PROBLEM DESCRIPTION:
Gather each line of the records where "give" appears.

DATA EXCERPTS:

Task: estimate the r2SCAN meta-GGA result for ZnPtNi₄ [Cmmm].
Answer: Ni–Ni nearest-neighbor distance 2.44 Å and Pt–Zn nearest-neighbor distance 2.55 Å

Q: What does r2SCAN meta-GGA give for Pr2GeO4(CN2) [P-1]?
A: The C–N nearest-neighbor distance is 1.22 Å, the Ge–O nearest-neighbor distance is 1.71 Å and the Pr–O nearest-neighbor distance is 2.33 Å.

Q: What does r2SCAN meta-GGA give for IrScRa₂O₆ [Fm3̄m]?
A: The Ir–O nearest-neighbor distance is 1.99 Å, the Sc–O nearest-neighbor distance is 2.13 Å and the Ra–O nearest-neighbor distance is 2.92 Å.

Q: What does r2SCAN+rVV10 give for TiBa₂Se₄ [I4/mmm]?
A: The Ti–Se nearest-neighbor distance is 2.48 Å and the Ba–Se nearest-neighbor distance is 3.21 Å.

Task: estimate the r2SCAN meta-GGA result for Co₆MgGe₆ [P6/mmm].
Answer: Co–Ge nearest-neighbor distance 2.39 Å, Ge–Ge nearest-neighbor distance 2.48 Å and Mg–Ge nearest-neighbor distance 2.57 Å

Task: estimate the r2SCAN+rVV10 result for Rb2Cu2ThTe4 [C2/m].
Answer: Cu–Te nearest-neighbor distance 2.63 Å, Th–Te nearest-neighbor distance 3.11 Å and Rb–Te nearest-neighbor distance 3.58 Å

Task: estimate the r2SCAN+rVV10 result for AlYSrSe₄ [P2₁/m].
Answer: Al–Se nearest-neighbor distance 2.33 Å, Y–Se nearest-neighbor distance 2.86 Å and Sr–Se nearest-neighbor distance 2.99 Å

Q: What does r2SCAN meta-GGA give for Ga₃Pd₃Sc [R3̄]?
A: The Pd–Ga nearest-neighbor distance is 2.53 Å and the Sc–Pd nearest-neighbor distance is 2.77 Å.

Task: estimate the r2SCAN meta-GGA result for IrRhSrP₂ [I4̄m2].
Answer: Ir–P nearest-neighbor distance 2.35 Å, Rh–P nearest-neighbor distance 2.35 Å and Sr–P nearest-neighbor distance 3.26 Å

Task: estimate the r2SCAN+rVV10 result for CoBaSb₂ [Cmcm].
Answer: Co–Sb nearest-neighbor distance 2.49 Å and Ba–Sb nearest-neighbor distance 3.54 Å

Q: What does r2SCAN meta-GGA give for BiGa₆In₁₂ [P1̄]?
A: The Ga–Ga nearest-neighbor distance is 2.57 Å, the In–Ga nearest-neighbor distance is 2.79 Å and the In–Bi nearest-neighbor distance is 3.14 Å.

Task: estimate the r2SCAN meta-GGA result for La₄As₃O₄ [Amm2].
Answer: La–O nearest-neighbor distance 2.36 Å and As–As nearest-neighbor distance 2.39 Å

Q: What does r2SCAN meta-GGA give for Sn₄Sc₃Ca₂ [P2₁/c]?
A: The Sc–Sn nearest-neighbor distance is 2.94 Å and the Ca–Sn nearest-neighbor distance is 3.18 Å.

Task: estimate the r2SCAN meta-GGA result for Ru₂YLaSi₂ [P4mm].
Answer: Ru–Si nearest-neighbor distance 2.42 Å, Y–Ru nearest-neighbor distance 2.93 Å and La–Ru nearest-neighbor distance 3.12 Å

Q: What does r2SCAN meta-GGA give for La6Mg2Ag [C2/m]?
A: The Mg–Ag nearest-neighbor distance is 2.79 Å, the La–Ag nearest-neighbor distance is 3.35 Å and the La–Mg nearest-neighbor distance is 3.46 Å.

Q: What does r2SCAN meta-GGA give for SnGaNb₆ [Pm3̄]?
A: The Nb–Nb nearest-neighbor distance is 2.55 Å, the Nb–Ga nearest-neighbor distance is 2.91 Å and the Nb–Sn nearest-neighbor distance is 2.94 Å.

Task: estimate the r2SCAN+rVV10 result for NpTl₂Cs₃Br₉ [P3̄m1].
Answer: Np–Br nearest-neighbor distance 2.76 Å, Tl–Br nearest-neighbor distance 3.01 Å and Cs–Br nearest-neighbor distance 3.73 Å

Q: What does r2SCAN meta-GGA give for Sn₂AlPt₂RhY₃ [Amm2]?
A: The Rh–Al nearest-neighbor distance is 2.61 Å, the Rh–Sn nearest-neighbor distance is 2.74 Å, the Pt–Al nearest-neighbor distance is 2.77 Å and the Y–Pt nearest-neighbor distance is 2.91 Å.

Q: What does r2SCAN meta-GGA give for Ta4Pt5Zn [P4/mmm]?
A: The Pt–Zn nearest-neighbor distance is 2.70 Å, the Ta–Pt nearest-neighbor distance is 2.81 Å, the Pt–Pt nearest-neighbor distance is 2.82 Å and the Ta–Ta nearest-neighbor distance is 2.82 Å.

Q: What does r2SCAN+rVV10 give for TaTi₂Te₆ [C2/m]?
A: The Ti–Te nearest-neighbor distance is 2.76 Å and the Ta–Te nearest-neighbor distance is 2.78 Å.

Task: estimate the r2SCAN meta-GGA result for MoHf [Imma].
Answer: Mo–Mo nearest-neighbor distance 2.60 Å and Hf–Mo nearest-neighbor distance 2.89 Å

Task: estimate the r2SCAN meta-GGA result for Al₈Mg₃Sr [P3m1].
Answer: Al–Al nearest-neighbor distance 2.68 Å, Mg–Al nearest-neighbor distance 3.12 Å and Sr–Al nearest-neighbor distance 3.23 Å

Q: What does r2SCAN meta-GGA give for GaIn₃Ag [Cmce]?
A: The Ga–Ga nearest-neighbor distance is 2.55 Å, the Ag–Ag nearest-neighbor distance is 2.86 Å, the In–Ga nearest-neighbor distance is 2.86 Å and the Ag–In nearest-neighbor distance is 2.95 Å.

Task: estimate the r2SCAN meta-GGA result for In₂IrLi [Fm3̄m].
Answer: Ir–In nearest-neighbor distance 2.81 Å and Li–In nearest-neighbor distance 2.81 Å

TASK RESULT:
Q: What does r2SCAN meta-GGA give for Pr2GeO4(CN2) [P-1]?
Q: What does r2SCAN meta-GGA give for IrScRa₂O₆ [Fm3̄m]?
Q: What does r2SCAN+rVV10 give for TiBa₂Se₄ [I4/mmm]?
Q: What does r2SCAN meta-GGA give for Ga₃Pd₃Sc [R3̄]?
Q: What does r2SCAN meta-GGA give for BiGa₆In₁₂ [P1̄]?
Q: What does r2SCAN meta-GGA give for Sn₄Sc₃Ca₂ [P2₁/c]?
Q: What does r2SCAN meta-GGA give for La6Mg2Ag [C2/m]?
Q: What does r2SCAN meta-GGA give for SnGaNb₆ [Pm3̄]?
Q: What does r2SCAN meta-GGA give for Sn₂AlPt₂RhY₃ [Amm2]?
Q: What does r2SCAN meta-GGA give for Ta4Pt5Zn [P4/mmm]?
Q: What does r2SCAN+rVV10 give for TaTi₂Te₆ [C2/m]?
Q: What does r2SCAN meta-GGA give for GaIn₃Ag [Cmce]?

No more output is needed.